(Directions):
Read through the listing below and return only the lines containing "monoclinic".

START Material for this exercise

Estimated by a model fitted to DFT

Q: What does ML-r2SCAN give for Hf interstitial in the +2 charge state in 4H-SiC?
A: The migration barrier is 2.38 eV.

Q: What does surrogate HSE06 give for diffusing Pt interstitials with charge 0 in rhombohedral LaAlO3?
A: The energy barrier for diffusion (excluding formation) is 1.48 eV.

Q: What does surrogate HSE06 give for mobile interstitial Si carrying total charge +2 in ZnS (zinc-blende)?
A: The migration barrier is 1.16 eV.

Q: What does estimated HSE06 give for the -1 state of interstitial N atoms in rhombohedral YOF?
A: The migration energy is 1.53 eV.

Q: What does ML-r2SCAN give for Sb migration by the interstitial mechanism in ZnTe (space group F-43m) (zinc-blende, charge +1)?
A: The migration barrier is 0.7 eV.

Task: estimate the ML-estimated r2SCAN result for Sr(i)^+2 in AlN (wurtzite).
Answer: migration barrier 1.16 eV

Task: estimate the ML-HSE06 result for migration of interstitial Sn in Y3Al5O12 (space group Ia-3d) (garnet, charge +4).
Answer: hopping barrier for long-range diffusion 1.5 eV

Task: estimate the estimated DFT-r2SCAN result for interstitial vanadium diffusion in zirconium oxide (space group P21/c) (monoclinic, +5 charge state).
Answer: migration barrier 2 eV

Task: estimate the surrogate r2SCAN result for N atom at an interstitial site in charge state +1 in SnO (space group P4/nmm) (tetragonal).
Answer: migration barrier 1.25 eV

Q: What does ML-predicted r2SCAN give for the -1 state of mobile interstitial C in Si (diamond-cubic)?
A: The migration barrier is 0.47 eV.

Q: What does ML-r2SCAN give for As on interstitial sites in the +1 charge state in In2O3 (space group Ia-3) (bixbyite)?
A: The migration barrier is 1.15 eV.

Task: estimate the estimated r2SCAN result for C migration by the interstitial mechanism in SnO2 (space group P42/mnm) (rutile, charge +2).
Answer: hopping barrier for long-range diffusion 1.25 eV

Q: What does estimated HSE06 give for interstitial W in charge state +6 in Al2O3 (θ-phase)?
A: The migration barrier is 2.79 eV.

Q: What does surrogate HSE06 give for N on interstitial sites in charge state -1 in HfO2 (monoclinic)?
A: The energy barrier for diffusion (excluding formation) is 2.04 eV.

Q: What does estimated r2SCAN give for zinc migration by the interstitial mechanism in SrTiO3 (space group I4/mcm) (tetragonal, charge 0)?
A: The hopping barrier for long-range diffusion is 1.13 eV.

Q: What does ML-predicted r2SCAN give for vacancy-mediated Cu_Si (V_Si partner) in NiSi (space group Pnma) (orthorhombic)?
A: The energy barrier for diffusion (excluding formation) is 1.66 eV.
Estimates for ideal, clean interfaces

crystal	functional	remark	work of separation (WoS) [J/m2]
Pnma La2TiO5(001) on P4mm BaTiO3(110)	ML-r²SCAN+rVV10	-	1.55
orthorhombic Sc2Se3(001) covered by cubic Rb2Se(110)	ML-r²SCAN+rVV10	-	0.68
tetragonal TiAl3(101) covered by hexagonal NiAs(10-10)	ML-r²SCAN+rVV10	-	2.83
Fm-3m HfN(100) on Pm-3m NdZn(100)	ML-r²SCAN+rVV10	-	2.1
monoclinic Nb2Se3(10-1) covered by orthorhombic MoP2(111)	ML-r²SCAN+rVV10	-	0.7
Pm-3n Mo3Si(100) on P6/mmm ScB2(10-11)	ML-r²SCAN+rVV10	-	3.42
Pm-3m Sc3InN(100) on P4/mbm Nb3Si2(100)	ML-r²SCAN+rVV10	-	3.09
trigonal Li2CeP2(0001) covered by WC-type MoP(0001)	ML-r²SCAN+rVV10	this method failed a lab check: work of separation	2.5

Surrogate-model predictions

With estimated r²SCAN+rVV10, we obtain for a film of F4̄3m NiMnSb(100) on I4/mcm ditantalum silicide (101) a work of separation of 3.97 J/m².
Calculations on a film of Cmcm BaPd(010) on Fm3̄m indium monotelluride (111) with estimated r²SCAN+rVV10 yield a work of separation of 1.25 J/m².
Calculations on lithium(110) on top of N-terminated Ti₃AlN(111) (antiperovskite structure) with estimated r²SCAN+rVV10 (remark: this method has passed no lab check, and failed one on pairs that react) yield a work of separation of 2.08 J/m².
With estimated r²SCAN+rVV10, we obtain for a film of I4/mcm Ta₂Ni(110) on P6₃/mmc potassium phosphide (0001) (remark: this method failed a lab check: work of separation) a work of separation of 0.99 J/m².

END Material for this exercise

(Task result):
Task: estimate the estimated DFT-r2SCAN result for interstitial vanadium diffusion in zirconium oxide (space group P21/c) (monoclinic, +5 charge state).
Q: What does surrogate HSE06 give for N on interstitial sites in charge state -1 in HfO2 (monoclinic)?
monoclinic Nb2Se3(10-1) covered by orthorhombic MoP2(111)	ML-r²SCAN+rVV10	-	0.7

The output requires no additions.